• _WHAT THE EXERCISE ASKS_
Nothing but the lines holding the string "metals" should appear in the answer. Copy them from the entries.

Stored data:
· · · · · · ·

InGaZnO$_4$ with an amorphous structure, Ga atom (neighbours O at 1.85, 1.85 and 1.87 Å; H at 1.61 Å; nearest metal Zn at 2.93 Å; 1.61 Å from the defect) at an O vacancy holding one H (charge -1; as H on metal; the missing O was bonded to 1 Ga and 2 Zn; nearest metals Ga at 1.7 Å, Zn at 1.9 Å, Zn at 2.1 Å, Ga at 3.2 Å and Ga at 3.6 Å)
functional: r2SCAN
remark: such values missed their lab check; a learned potential made the glass; it may ionize in a larger cell; metals trap two of the electrons, and in HSE06 such forms are almost never as stable as charge +1
NQCC C_Q for Ga-71: -8.5 MHz
quadrupolar asymmetry: 0.58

· · · · · · ·

• _WORKED SOLUTION_
InGaZnO$_4$ with an amorphous structure, Ga atom (neighbours O at 1.85, 1.85 and 1.87 Å; H at 1.61 Å; nearest metal Zn at 2.93 Å; 1.61 Å from the defect) at an O vacancy holding one H (charge -1; as H on metal; the missing O was bonded to 1 Ga and 2 Zn; nearest metals Ga at 1.7 Å, Zn at 1.9 Å, Zn at 2.1 Å, Ga at 3.2 Å and Ga at 3.6 Å)
remark: such values missed their lab check; a learned potential made the glass; it may ionize in a larger cell; metals trap two of the electrons, and in HSE06 such forms are almost never as stable as charge +1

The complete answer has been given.